● **Work request**:
Every line in the data below that holds "doubtful" should be found and copied.

-=-=-=-=-

DFT results

- VTaSi₂ in R3̄m: MACE-MPA-0 (machine-learned potential) lowest ω_opt(Γ) (< 0 if imaginary) 149.2 cm-1
- KNaZn₂F₆ in Fm3̄m, at p = 6 GPa: DFT-PBE lowest ω_opt(Γ) (< 0 if imaginary) -121.0 cm-1
- rutile NiF2 in P42/mnm: MACE-MPA-0 (machine-learned potential) lowest ω_opt(Γ) (< 0 if imaginary) 26.36 cm-1
- Hg₂Zn₄Se₃Te₃ in P3m1: Stillinger-Weber (force field) lowest ω_opt(Γ) (< 0 if imaginary) 25.14 cm-1
- MnFeCo₂Ni₄ in Pmm2: PET-OMat-S (machine-learned potential) lowest ω_opt(Γ) (< 0 if imaginary) 152.6 cm-1
- Nb5MoN6 in P-6m2: MACE-MPA-0 (machine-learned potential) lowest ω_opt(Γ) (< 0 if imaginary) 78.20 cm-1
- NbS₂, free-standing 2D crystal, +2% equibiaxial in-plane strain: GFN1-xTB (tight binding) lowest ω_opt(Γ) (< 0 if imaginary) 174.3 cm-1
- In₅P₃As₂ in R3m: DFT-PBE lowest ω_opt(Γ) (< 0 if imaginary) 32.93 cm-1
- NaAgClBr in R3m, +2% biaxial strain in the (0001) plane: PBE+D3 lowest ω_opt(Γ) (< 0 if imaginary) 64.40 cm-1
- MgI2 in R-3m, -1.5% biaxial strain in the (0001) plane: PET-OMat-S+D3(BJ) (machine-learned potential) lowest ω_opt(Γ) (< 0 if imaginary) 66.65 cm-1
- In₂GaPSb₂ in I4̄m2, uniaxial strain ∥ [001]: -2%: PET-OMAD-S (machine-learned potential) lowest ω_opt(Γ) (< 0 if imaginary) 45.09 cm-1
- rock-salt MgSe in Fm3̄m, [110] axis strained by +1.5%, remaining dimensions unchanged: DFT-PBE lowest ω_opt(Γ) (< 0 if imaginary) 158.1 cm-1, mean clamped-ion dielectric constant 6.639, n_avg (long-wavelength limit, mean over directions) 2.577 [expt.: unstrained MgSe (rock salt, Fm-3m): electronic permittivity 5.9, refractive index 2.44 (at 589 nm)]
- hexagonal BaTiO₃, uniaxial strain ∥ [11̄00]: +2%: DFT-PBE lowest ω_opt(Γ) (< 0 if imaginary) -188.5 cm-1
- cubic perovskite KMgH₃, (001) plane strained biaxially by +0.75%: DFT-PBE lowest ω_opt(Γ) (< 0 if imaginary) 179.0 cm-1
- SiGe in P6₃/mmc: PET-OMat-S (machine-learned potential) lowest ω_opt(Γ) (< 0 if imaginary) 64.75 cm-1
- HfTi₂N₃ in Immm: SevenNet-0 (machine-learned potential) lowest ω_opt(Γ) (< 0 if imaginary) 127.8 cm-1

Simulation summary

- Cl adatom on W(110): RPBE//rev-vdW-DF2 (remark: the same calculation in rev-vdW-DF2 missed its lab check) adsorption energy (negative if bound) -3.68 eV, formation energy (against HCl(g) and H2(g)) -1.48 eV
- SiMe3F adsorbed on bare anatase TiO2(101), 0.86 intact molecules per nm²: r²SCAN+rVV10 (remark: at best metastable, as a reacted form is lower in r2SCAN+rVV10) shortest bond from adsorbate F to surface Ti 2.21 Å, largest change in Si-F bond length on adsorption 0.045 Å, largest change in Si-C bond length on adsorption -0.011 Å
- La₂Si₂O₇ (amorphous), reaction Si-O + H2O → Si-OH + H-O of one molecule with one Si-O bond, for cleavage of one typical Si–O bond of length 1.6 Å, Si center bound to 4 O, departing O bound to 1 Si and 2 La, angles at O of 124° and 134° to the bond: rev-vdW-DF2 on r²SCAN+rVV10 geometries (remark: not checked against measurements; a learned potential made the glass; other bonds change too; the search is unsure in glasses with a metal) energy of the molecule beside the bond before it reacts (relative to the free gas and the empty glass) -0.52 eV
- gaseous Ta(OH), name: hydroxotantalum: ωB97X-D3(BJ) Ta-O distance 1.826 Å
- amorphous Si2N2O, reaction Si-O + NH3 → Si-NH2 + H-O of one molecule with one Si-O bond, at one 1.61 Å bond picked as typical, with the attacked Si bonded to 3 O and 1 N, and the leaving O to 2 Si at an angle of 122° to the bond: r²SCAN+rVV10 (remark: this method missed its lab check on reaction energies; a learned potential made the glass; other bonds change too; the attacked bond doesn't fully break) reaction energy (from the free gas and the empty glass, negative if favourable) 1.91 eV
- two-atom system of uncharged P and Y in free space, most stable electronic state found within the spin-unrestricted approach: scalar-relativistic MP2 (remark: less sure, as one determinant describes the pair poorly; unlike r2SCAN's) net number of unpaired spins (1.4 Å apart) 0.00
- the reaction CC(O)CHC(CF2)O* → CHC(CF2)O* + CCO* on Cu(111): optB88-vdW//rev-vdW-DF2 (remark: not checked against measurements) reaction energy (each species adsorbed separately) -0.23 eV
- the gas-phase dissociative ionization e⁻ + TaI4 → TaI3⁺ + I + 2 e⁻: PBE0-D3(BJ)//ωB97X-D3(BJ) (remark: not checked against measurements; includes a large, rough spin-orbit shift) thermochemical threshold energy at 0 K 10.17 eV
- the reaction MoOI* → MoO* + I* on Mo(110): rev-vdW-DF2 Mo-I distance in the transition state (breaking bond) 3.26 Å, magnitude of the transition state's imaginary frequency (rigid slab) 34 cm-1, net Bader charge on the adsorbate in the transition state -1.20 e, zero-point correction to the forward barrier -0.01 eV
- the gas-phase dissociation InMe(OAc) → InMe + OAc: PBE0-D3(BJ)//ωB97X-D3(BJ) (remark: not checked against measurements) bond dissociation energy at 0 K 2.77 eV
- the gas-phase abstraction MoCl5 + SiH3 → MoCl4 + SiH3Cl: collision theory for hard spheres 5 Å across (remark: not checked against measurements; no saddle was found, and the real rate may be far lower) log10 of an upper bound on the rate constant in cm³ molecule⁻¹ s⁻¹ (100 °C, high-pressure limit) -9.4, log10 of an upper bound on the rate constant in cm³ molecule⁻¹ s⁻¹ (200 °C, high-pressure limit) -9.3, log10 of an upper bound on the rate constant in cm³ molecule⁻¹ s⁻¹ (300 °C, high-pressure limit) -9.3, log10 of an upper bound on the rate constant in cm³ molecule⁻¹ s⁻¹ (400 °C, high-pressure limit) -9.3
- monoclinic zirconia, Fe at the Zr position (FeZr), charge +1, spin 5/2, about C1 symmetry, nucleus: O with 1 Fe at 1.97 Å and 3 Zr at 2.21 to 2.36 Å, 1.97 Å from the atom with the most spin: HSE06 isotropic ¹⁷O hyperfine coupling a -2.94 MHz, axial ¹⁷O hyperfine coupling b (A∥ = a + 2b) 1.57 MHz, quadrupole coupling eQVzz/h of ¹⁷O -4.08 MHz, field-gradient asymmetry η 0.26, net spin on the atom (in its Voronoi cell) -0.001 electrons, net s spin on the atom (in its PAW sphere) 0.001 electrons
Simulation summary

Hg2Pb2TeSe3 (Fmm2)
functional: DFT (PBEsol)
remark: doubtful: the cell and its end members may not have kept one structure
energy of mixing from HgPbSe2 and HgPbTe2 in the P-4m2 structure: -0.856 meV/atom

Calculated properties

B2 AlPd [Pm-3m] / hybrid DFT (HSE06) (remark: doubtful) / electronic density of states near the Fermi level (within about 0.4 eV) 0.286 states/eV per atom
intermetallic Ca3Pt2Ga9 [C2/m], neutral missing Ga atom (5-fold site), supercell size: 28 atoms / DFT-PBEsol / electronic density of states near the Fermi level (within about 0.4 eV) 0.354 states/eV per atom
intermetallic La3Au8In3 [C2/m], neutral missing Au atom (6-fold site), supercell size: 28 atoms / WC / electronic density of states near the Fermi level (within about 0.4 eV) 0.558 states/eV per atom
ordered Ag2CuAl3.5In0.5 [Cm], intermediate pair configuration / r2SCAN+SOC / electronic density of states near the Fermi level (within about 0.4 eV) 0.323 states/eV per atom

-=-=-=-=-

● **Result of the exercise**:
remark: doubtful: the cell and its end members may not have kept one structure
B2 AlPd [Pm-3m] / hybrid DFT (HSE06) (remark: doubtful) / electronic density of states near the Fermi level (within about 0.4 eV) 0.286 states/eV per atom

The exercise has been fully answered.